■ **DIRECTIONS**:
Please take the lines from the one holding "PBEsol+DMFT run on NaCuMnSe₂" through the one holding "PBEsol+DMFT run on HfFeIrGa" in the data below and copy them exactly.

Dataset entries
──────────

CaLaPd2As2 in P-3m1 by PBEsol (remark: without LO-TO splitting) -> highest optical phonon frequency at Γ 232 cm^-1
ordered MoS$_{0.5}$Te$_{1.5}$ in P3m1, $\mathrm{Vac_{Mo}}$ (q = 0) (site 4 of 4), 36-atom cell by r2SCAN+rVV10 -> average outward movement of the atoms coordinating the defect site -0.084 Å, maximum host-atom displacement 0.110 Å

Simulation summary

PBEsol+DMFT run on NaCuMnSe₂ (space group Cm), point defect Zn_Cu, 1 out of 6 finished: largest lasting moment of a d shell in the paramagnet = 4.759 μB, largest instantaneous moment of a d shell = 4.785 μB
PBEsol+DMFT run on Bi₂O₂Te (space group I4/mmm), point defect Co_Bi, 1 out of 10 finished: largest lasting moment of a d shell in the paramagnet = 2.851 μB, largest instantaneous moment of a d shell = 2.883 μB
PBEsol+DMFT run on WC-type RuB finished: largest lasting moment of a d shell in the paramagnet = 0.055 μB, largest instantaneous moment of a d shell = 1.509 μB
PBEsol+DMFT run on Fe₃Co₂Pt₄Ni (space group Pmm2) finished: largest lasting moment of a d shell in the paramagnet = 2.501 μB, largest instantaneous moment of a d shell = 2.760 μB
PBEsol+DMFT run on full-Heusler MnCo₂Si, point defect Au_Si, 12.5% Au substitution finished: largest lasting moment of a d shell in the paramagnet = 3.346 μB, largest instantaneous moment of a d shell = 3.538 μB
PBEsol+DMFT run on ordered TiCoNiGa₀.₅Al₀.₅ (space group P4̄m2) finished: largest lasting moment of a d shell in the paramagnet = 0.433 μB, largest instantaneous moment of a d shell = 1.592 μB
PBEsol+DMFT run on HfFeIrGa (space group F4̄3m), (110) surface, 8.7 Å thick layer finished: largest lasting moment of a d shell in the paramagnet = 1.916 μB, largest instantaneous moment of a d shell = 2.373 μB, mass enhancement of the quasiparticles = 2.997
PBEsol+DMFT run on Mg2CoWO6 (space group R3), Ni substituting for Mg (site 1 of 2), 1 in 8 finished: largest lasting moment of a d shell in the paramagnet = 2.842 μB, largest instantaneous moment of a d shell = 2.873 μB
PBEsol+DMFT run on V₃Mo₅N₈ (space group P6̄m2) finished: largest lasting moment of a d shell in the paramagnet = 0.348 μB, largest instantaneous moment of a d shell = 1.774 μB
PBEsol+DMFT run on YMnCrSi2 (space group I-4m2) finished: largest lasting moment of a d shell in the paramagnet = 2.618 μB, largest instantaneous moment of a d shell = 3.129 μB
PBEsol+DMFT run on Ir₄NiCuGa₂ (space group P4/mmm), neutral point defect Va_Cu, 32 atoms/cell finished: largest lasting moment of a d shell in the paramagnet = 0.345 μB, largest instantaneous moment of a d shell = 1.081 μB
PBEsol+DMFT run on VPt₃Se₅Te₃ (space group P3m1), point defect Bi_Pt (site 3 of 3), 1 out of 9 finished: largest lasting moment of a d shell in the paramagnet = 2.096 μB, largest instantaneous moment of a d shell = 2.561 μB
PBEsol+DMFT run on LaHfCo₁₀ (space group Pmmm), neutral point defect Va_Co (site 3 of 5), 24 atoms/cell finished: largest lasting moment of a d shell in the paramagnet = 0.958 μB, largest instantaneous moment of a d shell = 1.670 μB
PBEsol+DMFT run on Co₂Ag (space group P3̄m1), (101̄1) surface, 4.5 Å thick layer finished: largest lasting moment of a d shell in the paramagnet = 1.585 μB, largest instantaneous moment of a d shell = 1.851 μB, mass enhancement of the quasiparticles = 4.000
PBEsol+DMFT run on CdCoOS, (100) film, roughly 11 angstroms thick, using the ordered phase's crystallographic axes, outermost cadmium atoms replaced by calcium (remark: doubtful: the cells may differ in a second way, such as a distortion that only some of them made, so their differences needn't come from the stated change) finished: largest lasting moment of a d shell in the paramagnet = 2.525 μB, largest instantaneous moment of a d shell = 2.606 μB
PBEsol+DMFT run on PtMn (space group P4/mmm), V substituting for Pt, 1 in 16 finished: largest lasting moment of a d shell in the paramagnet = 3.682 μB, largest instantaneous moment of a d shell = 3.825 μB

──────────

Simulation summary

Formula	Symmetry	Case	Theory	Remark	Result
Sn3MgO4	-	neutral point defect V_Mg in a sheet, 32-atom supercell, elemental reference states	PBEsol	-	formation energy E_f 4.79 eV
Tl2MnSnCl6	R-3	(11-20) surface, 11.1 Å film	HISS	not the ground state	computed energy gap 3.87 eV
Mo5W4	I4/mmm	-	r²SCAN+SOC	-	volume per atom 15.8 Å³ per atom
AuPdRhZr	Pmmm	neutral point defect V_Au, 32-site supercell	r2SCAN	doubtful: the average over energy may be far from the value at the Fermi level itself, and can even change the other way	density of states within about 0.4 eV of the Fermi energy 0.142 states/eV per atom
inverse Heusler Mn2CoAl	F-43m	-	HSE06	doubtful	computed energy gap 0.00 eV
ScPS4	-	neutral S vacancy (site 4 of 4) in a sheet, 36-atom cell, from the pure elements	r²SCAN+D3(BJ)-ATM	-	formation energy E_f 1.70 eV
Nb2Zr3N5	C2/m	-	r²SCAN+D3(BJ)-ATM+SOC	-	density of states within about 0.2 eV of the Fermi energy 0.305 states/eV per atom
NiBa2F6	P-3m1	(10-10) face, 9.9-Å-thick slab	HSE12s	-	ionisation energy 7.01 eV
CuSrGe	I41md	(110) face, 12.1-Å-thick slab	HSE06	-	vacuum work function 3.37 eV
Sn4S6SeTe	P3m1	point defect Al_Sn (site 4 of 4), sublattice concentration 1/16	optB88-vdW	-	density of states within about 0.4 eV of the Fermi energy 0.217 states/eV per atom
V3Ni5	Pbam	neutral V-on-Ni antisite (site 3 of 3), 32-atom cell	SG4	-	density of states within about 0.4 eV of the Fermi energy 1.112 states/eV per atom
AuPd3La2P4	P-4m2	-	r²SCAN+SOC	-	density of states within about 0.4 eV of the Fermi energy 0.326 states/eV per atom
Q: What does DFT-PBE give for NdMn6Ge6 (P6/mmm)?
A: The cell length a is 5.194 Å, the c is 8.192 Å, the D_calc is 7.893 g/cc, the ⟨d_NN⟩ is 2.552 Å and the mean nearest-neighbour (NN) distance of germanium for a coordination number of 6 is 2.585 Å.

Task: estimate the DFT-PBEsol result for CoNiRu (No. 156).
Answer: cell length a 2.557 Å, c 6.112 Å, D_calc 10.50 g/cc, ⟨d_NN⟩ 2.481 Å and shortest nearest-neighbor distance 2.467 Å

──────────

■ **ANSWER SECTION**:
PBEsol+DMFT run on NaCuMnSe₂ (space group Cm), point defect Zn_Cu, 1 out of 6 finished: largest lasting moment of a d shell in the paramagnet = 4.759 μB, largest instantaneous moment of a d shell = 4.785 μB
PBEsol+DMFT run on Bi₂O₂Te (space group I4/mmm), point defect Co_Bi, 1 out of 10 finished: largest lasting moment of a d shell in the paramagnet = 2.851 μB, largest instantaneous moment of a d shell = 2.883 μB
PBEsol+DMFT run on WC-type RuB finished: largest lasting moment of a d shell in the paramagnet = 0.055 μB, largest instantaneous moment of a d shell = 1.509 μB
PBEsol+DMFT run on Fe₃Co₂Pt₄Ni (space group Pmm2) finished: largest lasting moment of a d shell in the paramagnet = 2.501 μB, largest instantaneous moment of a d shell = 2.760 μB
PBEsol+DMFT run on full-Heusler MnCo₂Si, point defect Au_Si, 12.5% Au substitution finished: largest lasting moment of a d shell in the paramagnet = 3.346 μB, largest instantaneous moment of a d shell = 3.538 μB
PBEsol+DMFT run on ordered TiCoNiGa₀.₅Al₀.₅ (space group P4̄m2) finished: largest lasting moment of a d shell in the paramagnet = 0.433 μB, largest instantaneous moment of a d shell = 1.592 μB
PBEsol+DMFT run on HfFeIrGa (space group F4̄3m), (110) surface, 8.7 Å thick layer finished: largest lasting moment of a d shell in the paramagnet = 1.916 μB, largest instantaneous moment of a d shell = 2.373 μB, mass enhancement of the quasiparticles = 2.997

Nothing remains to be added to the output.